__The problem__.
Can you pull out each line of the data below that includes the word "ordered"?

__Records for the exercise__.
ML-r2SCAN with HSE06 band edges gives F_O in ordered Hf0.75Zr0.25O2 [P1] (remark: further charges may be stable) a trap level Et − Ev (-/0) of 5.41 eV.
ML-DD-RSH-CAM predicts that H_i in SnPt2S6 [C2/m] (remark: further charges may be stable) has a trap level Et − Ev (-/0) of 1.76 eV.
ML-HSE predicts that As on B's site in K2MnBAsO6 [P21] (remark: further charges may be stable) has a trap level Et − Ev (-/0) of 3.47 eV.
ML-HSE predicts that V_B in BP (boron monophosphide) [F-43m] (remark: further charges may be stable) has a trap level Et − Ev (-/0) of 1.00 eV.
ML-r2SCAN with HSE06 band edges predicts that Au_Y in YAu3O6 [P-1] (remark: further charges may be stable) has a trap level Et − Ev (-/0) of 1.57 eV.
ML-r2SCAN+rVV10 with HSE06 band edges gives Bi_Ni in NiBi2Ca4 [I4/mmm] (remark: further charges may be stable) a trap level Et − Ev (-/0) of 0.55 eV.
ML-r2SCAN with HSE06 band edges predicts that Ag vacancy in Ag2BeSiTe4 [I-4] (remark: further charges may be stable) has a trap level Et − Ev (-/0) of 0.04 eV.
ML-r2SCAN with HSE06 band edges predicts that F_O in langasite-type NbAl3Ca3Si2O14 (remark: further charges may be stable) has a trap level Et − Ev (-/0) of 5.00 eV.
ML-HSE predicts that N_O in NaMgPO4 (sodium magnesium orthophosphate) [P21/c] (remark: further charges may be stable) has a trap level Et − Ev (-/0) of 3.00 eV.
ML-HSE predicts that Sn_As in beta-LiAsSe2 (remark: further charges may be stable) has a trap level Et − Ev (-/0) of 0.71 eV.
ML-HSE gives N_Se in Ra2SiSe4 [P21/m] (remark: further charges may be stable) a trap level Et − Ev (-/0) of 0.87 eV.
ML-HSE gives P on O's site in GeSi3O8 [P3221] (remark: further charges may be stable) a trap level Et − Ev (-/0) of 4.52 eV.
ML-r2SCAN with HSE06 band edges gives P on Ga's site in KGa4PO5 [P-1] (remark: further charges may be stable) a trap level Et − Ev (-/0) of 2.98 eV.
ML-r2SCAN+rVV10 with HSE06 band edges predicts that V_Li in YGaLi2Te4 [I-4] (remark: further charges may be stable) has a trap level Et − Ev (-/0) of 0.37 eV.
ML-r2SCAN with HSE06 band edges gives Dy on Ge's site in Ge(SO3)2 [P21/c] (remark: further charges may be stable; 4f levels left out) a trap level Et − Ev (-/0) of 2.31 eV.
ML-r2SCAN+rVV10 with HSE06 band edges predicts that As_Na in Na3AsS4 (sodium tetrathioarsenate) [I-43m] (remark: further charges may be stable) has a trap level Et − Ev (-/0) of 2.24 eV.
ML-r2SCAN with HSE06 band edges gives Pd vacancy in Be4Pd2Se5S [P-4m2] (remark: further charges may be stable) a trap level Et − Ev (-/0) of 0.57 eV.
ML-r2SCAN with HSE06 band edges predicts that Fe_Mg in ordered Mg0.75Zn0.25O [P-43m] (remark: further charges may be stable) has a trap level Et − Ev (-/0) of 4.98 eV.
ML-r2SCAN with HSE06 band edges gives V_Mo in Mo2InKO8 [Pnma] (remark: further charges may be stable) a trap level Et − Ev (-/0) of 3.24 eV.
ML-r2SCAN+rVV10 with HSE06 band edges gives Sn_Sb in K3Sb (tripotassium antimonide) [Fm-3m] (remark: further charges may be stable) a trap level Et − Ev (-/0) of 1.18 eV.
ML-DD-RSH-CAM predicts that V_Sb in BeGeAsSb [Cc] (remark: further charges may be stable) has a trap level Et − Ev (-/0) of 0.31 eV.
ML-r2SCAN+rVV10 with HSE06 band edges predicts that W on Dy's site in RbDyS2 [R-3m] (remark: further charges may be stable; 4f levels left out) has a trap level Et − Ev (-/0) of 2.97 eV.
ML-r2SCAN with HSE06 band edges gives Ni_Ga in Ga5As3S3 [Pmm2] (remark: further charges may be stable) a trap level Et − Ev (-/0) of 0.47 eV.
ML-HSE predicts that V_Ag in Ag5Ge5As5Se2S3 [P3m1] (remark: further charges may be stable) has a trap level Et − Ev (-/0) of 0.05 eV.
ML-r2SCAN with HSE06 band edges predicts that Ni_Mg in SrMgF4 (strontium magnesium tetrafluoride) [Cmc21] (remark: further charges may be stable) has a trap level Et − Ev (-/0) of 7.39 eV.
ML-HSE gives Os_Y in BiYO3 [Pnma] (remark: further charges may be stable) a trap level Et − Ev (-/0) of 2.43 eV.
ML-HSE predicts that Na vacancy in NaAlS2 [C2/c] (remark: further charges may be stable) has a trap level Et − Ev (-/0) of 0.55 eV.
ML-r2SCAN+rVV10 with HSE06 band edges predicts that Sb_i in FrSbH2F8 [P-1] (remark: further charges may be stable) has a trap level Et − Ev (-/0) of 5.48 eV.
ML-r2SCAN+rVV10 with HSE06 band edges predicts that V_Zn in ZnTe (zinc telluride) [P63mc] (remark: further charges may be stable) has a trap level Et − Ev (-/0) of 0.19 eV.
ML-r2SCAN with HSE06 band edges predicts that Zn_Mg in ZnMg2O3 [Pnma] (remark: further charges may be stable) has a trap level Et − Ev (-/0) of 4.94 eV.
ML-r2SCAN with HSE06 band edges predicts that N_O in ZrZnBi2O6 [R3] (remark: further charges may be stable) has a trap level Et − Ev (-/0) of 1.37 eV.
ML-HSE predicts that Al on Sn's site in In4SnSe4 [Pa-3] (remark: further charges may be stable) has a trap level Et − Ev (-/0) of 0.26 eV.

__Answer below__.
ML-r2SCAN with HSE06 band edges gives F_O in ordered Hf0.75Zr0.25O2 [P1] (remark: further charges may be stable) a trap level Et − Ev (-/0) of 5.41 eV.
ML-r2SCAN with HSE06 band edges predicts that Fe_Mg in ordered Mg0.75Zn0.25O [P-43m] (remark: further charges may be stable) has a trap level Et − Ev (-/0) of 4.98 eV.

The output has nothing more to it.